DIRECTIONS FOR THIS TASK. Pull every line containing "plasma" from the listing below.

RECORDS FOR THE TASK.
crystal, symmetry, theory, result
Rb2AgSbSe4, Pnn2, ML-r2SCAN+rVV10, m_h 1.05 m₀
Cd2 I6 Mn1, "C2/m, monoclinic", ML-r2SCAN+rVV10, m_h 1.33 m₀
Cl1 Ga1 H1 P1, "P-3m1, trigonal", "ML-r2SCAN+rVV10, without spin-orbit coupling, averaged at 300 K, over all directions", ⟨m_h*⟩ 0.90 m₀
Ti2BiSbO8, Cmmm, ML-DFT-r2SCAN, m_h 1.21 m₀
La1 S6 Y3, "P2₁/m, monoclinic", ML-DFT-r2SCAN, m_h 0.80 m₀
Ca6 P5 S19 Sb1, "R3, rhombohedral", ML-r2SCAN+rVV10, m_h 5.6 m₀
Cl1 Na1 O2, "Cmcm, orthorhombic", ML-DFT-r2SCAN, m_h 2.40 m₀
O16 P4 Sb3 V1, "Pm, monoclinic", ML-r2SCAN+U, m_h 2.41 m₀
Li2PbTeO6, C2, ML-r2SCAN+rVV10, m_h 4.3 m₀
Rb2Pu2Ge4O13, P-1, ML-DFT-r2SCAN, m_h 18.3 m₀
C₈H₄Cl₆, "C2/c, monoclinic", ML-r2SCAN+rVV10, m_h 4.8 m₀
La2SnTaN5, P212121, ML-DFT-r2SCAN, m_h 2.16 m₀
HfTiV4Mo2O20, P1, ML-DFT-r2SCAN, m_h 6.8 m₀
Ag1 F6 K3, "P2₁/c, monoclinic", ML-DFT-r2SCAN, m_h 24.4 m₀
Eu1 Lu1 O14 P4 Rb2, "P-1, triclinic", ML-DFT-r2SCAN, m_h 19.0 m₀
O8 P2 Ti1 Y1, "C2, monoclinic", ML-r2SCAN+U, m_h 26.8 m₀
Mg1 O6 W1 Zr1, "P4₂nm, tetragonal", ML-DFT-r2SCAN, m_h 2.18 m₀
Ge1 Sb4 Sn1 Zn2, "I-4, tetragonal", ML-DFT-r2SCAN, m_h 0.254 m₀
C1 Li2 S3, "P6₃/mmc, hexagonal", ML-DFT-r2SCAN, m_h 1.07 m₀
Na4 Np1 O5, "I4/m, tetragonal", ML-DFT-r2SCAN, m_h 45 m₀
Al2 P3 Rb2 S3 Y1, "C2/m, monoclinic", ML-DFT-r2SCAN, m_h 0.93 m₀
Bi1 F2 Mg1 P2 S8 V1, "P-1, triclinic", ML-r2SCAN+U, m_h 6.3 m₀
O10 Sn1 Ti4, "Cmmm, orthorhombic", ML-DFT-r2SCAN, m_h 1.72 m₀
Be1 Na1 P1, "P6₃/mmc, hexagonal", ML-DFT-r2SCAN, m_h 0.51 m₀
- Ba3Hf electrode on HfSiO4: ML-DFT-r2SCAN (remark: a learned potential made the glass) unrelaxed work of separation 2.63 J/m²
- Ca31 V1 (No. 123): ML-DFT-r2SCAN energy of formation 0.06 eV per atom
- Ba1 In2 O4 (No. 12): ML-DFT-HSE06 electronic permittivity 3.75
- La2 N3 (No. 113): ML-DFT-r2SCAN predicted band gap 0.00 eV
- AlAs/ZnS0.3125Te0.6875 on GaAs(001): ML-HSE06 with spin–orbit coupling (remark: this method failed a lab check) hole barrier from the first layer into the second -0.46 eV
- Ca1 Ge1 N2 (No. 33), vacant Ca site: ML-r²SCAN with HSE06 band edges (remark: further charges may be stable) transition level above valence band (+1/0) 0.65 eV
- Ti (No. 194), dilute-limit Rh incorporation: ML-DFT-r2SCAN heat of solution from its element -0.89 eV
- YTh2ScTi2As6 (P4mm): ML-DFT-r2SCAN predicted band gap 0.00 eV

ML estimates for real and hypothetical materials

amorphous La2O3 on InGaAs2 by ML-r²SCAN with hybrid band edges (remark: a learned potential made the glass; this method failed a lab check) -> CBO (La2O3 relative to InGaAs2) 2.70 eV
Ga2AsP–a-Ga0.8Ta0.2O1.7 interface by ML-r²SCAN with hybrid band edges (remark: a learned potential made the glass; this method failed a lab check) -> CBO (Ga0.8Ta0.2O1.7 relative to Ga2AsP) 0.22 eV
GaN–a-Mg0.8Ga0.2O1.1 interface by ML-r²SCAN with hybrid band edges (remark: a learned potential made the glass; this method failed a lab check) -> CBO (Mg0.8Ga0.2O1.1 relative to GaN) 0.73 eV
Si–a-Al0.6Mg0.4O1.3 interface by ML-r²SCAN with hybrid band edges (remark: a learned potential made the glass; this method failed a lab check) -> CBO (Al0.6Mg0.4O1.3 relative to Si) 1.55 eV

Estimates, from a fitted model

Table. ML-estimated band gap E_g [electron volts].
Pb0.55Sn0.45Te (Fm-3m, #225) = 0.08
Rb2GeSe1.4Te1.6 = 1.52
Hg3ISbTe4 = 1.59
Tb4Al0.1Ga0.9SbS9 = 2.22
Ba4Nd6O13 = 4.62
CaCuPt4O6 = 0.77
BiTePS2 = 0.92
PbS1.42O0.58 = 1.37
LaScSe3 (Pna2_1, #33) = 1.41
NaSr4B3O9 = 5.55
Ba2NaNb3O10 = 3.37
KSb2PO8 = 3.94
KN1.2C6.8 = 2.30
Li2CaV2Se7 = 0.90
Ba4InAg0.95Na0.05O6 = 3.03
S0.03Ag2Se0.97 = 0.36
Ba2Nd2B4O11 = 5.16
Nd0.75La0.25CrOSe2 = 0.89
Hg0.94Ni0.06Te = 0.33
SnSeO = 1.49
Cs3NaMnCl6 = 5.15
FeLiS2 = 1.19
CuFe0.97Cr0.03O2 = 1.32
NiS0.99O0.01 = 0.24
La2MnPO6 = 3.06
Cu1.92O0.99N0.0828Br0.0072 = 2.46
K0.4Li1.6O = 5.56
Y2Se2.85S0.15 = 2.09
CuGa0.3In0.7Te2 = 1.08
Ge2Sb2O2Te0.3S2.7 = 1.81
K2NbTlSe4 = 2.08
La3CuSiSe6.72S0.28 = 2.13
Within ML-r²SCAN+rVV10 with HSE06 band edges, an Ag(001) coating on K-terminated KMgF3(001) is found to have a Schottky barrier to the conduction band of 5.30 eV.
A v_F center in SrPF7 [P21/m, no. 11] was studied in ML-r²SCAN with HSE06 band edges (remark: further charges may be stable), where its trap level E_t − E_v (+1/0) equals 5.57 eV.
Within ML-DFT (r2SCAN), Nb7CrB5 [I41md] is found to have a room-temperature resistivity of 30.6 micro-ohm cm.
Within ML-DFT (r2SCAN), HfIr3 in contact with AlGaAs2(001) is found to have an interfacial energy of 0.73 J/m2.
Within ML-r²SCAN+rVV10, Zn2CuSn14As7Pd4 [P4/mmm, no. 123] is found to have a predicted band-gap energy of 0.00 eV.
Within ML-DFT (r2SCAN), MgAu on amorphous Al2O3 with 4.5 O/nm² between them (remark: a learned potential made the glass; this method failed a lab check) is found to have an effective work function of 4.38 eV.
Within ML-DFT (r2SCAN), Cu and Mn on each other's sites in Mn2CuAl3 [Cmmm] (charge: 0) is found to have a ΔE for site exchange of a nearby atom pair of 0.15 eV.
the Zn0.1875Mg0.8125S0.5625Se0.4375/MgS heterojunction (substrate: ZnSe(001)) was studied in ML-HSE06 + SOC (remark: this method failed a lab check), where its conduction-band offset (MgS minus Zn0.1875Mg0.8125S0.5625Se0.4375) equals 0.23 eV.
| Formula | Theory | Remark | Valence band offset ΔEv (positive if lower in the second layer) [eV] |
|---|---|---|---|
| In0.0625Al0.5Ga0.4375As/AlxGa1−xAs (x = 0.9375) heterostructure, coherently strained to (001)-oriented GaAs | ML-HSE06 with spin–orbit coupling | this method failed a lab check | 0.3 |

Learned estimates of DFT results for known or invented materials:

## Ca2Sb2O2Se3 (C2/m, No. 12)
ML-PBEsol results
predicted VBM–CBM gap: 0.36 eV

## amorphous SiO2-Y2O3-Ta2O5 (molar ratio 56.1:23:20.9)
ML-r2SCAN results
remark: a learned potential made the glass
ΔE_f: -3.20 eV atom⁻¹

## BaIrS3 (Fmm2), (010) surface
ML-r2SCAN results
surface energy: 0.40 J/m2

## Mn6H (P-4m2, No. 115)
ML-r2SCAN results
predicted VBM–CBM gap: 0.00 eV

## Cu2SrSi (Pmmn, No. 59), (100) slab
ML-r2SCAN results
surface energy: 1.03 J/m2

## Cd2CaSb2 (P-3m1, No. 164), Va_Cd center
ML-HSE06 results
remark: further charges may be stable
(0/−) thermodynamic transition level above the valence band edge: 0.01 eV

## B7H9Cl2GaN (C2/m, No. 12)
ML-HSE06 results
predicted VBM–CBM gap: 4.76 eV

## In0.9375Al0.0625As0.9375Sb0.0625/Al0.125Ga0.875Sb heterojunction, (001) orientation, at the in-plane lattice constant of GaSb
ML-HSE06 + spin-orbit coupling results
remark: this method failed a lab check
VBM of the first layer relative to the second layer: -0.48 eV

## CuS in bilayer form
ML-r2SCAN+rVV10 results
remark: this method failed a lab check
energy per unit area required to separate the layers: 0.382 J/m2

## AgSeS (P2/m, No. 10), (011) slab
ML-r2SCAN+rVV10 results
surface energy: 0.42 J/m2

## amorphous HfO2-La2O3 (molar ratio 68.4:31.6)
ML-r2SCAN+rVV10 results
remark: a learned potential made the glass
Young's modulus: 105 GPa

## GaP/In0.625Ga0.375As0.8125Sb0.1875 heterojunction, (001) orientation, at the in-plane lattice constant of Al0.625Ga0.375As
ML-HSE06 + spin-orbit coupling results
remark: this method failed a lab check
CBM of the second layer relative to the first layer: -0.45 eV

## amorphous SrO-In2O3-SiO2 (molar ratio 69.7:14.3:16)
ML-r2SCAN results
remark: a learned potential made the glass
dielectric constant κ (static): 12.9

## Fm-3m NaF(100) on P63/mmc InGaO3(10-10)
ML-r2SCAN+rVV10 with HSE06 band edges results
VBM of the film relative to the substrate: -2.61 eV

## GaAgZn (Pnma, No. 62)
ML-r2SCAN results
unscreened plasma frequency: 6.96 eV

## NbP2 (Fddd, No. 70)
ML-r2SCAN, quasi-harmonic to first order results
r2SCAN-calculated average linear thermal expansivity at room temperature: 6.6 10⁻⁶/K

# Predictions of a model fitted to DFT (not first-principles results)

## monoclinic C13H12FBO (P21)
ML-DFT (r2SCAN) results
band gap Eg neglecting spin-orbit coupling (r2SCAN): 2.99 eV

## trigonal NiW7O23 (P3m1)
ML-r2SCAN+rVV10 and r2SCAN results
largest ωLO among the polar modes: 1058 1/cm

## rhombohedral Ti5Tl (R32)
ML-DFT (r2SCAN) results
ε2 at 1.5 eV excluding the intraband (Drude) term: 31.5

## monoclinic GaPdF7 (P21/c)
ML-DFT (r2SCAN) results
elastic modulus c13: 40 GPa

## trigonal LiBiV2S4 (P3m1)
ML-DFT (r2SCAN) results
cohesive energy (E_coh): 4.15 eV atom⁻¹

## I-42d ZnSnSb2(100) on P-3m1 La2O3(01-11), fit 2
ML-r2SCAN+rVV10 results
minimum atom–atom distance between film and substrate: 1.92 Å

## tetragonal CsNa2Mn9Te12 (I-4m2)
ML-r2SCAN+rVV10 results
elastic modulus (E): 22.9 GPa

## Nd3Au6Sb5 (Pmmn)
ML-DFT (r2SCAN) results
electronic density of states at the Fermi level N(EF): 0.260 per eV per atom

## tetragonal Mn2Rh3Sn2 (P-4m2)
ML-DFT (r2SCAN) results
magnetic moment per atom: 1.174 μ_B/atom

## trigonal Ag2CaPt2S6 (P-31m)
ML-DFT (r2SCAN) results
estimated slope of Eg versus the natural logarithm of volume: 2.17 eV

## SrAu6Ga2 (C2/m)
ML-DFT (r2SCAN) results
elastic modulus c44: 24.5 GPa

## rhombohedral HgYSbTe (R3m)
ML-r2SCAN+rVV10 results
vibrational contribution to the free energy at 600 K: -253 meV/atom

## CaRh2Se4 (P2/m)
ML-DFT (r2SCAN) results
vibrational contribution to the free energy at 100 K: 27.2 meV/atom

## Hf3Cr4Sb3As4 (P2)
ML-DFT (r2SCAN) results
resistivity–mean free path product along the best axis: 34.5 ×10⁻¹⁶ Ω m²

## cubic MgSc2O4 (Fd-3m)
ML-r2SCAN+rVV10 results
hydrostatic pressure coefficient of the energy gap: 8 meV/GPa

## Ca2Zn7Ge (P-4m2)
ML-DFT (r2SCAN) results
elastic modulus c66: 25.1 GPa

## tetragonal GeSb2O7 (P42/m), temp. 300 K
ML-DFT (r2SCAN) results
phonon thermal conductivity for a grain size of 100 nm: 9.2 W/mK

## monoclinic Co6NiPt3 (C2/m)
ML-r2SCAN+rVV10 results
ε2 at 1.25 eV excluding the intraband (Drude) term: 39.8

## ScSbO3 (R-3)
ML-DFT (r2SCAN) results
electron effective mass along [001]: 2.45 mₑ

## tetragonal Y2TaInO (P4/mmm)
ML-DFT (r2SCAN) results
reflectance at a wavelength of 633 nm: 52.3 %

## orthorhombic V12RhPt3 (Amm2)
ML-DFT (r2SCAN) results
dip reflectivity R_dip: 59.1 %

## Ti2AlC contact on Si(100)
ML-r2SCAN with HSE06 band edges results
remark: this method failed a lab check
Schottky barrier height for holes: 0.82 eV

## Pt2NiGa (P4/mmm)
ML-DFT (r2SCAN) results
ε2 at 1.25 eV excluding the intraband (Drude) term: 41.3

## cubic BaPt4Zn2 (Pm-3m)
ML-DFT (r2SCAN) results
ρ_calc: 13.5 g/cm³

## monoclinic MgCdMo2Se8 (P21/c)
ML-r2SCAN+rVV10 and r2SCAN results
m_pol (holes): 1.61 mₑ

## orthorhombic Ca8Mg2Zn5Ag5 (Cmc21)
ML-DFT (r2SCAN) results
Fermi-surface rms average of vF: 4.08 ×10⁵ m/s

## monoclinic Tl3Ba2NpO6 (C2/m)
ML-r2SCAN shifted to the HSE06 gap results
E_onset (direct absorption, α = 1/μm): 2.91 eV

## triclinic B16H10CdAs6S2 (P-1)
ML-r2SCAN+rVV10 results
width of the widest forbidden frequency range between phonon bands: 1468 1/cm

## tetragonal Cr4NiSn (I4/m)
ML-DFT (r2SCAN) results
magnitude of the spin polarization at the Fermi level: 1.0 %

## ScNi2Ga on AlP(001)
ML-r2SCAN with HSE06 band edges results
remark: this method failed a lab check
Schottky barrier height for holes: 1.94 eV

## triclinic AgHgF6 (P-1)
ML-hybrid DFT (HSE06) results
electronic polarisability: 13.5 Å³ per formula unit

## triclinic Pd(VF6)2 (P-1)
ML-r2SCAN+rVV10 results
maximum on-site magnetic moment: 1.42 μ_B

...

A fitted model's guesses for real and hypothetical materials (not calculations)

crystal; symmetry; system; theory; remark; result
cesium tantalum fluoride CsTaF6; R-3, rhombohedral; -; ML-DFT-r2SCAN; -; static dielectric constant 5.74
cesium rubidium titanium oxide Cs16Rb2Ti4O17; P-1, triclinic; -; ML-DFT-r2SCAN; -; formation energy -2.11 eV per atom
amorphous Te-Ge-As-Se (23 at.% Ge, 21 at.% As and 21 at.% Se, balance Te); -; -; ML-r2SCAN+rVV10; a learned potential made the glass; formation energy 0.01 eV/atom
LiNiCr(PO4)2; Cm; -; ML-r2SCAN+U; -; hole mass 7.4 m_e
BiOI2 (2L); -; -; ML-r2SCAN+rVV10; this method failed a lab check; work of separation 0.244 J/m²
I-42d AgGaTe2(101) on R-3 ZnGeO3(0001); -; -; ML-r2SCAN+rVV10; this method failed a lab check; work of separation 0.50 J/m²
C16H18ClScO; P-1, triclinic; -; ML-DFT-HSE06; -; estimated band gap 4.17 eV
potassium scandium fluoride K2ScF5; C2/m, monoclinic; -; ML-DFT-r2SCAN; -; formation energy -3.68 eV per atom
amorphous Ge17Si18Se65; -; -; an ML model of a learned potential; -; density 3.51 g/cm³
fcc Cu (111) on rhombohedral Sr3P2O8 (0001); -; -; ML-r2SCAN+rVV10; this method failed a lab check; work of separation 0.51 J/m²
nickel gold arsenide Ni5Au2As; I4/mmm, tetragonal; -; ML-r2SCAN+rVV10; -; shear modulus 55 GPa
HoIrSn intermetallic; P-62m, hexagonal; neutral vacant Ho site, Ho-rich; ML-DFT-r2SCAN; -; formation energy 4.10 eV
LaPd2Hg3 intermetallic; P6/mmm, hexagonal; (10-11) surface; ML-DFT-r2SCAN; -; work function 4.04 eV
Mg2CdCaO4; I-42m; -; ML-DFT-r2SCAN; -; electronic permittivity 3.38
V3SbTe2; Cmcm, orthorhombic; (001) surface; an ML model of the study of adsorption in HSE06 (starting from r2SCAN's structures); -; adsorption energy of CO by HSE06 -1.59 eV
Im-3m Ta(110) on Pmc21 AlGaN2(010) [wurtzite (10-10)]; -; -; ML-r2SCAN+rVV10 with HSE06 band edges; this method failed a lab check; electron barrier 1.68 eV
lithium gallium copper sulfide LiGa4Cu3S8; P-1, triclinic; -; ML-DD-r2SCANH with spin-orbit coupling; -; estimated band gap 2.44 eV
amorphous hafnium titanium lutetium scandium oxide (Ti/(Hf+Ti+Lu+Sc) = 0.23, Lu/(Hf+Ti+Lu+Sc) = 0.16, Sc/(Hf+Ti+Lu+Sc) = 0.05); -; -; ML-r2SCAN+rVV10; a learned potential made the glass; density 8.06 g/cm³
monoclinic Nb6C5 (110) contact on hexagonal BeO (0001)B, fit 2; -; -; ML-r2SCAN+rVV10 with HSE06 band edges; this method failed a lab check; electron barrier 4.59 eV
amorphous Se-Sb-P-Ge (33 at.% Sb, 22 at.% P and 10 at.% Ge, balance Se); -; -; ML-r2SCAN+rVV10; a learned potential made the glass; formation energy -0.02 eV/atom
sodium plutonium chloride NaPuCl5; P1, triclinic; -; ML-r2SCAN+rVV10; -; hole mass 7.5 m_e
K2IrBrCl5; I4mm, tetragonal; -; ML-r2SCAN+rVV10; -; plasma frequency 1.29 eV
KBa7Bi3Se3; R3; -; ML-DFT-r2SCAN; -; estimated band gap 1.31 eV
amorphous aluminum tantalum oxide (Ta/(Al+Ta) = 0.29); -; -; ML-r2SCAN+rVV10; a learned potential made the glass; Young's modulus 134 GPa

* * *

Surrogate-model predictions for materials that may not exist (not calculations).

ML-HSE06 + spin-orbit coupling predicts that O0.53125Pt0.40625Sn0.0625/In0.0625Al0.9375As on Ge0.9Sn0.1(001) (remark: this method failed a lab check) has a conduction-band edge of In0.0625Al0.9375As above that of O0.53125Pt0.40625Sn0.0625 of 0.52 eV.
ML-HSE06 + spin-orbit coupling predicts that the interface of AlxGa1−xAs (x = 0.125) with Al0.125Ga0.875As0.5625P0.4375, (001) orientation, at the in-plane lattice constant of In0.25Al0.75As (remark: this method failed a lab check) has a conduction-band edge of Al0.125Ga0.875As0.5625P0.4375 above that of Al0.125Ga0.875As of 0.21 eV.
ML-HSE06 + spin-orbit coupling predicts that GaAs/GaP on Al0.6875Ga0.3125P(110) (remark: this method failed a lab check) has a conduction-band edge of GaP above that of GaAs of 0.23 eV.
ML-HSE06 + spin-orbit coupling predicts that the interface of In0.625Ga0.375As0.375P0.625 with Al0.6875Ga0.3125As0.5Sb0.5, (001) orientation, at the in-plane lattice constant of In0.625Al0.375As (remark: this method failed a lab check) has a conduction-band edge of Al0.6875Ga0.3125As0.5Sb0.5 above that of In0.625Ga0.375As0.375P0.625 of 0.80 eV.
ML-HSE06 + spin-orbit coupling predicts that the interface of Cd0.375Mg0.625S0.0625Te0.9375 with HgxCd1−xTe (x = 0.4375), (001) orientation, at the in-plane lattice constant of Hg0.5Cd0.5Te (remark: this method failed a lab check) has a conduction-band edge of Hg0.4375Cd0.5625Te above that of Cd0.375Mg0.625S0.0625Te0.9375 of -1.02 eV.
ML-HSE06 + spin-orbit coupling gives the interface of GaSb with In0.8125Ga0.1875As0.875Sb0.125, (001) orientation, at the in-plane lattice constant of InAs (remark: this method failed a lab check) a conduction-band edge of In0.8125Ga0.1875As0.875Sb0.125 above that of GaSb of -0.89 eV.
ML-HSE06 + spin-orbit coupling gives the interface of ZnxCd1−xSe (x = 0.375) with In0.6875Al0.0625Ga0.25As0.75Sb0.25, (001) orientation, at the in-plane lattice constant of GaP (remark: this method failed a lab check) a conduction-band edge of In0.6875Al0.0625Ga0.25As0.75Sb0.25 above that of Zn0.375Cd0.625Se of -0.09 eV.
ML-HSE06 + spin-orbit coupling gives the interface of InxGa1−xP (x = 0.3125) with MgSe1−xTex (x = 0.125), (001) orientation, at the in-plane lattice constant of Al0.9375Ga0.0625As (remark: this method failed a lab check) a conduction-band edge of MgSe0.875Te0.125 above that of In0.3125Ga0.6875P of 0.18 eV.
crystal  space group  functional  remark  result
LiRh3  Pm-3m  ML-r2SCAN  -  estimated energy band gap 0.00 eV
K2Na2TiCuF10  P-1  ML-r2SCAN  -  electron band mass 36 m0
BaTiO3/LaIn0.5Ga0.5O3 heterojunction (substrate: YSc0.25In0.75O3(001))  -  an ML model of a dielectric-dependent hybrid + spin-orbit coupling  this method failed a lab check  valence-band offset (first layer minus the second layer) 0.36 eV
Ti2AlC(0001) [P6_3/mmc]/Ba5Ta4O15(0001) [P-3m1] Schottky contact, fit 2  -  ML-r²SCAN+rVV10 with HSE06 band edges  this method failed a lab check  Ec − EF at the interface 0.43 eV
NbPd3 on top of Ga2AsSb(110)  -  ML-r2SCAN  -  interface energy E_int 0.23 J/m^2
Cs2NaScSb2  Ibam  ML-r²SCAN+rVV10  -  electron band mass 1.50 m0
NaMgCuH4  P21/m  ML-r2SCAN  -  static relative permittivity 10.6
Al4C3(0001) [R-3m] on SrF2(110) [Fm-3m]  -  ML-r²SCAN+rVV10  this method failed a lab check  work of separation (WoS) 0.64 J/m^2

TASK RESULT.
unscreened plasma frequency: 6.96 eV
K2IrBrCl5; I4mm, tetragonal; -; ML-r2SCAN+rVV10; -; plasma frequency 1.29 eV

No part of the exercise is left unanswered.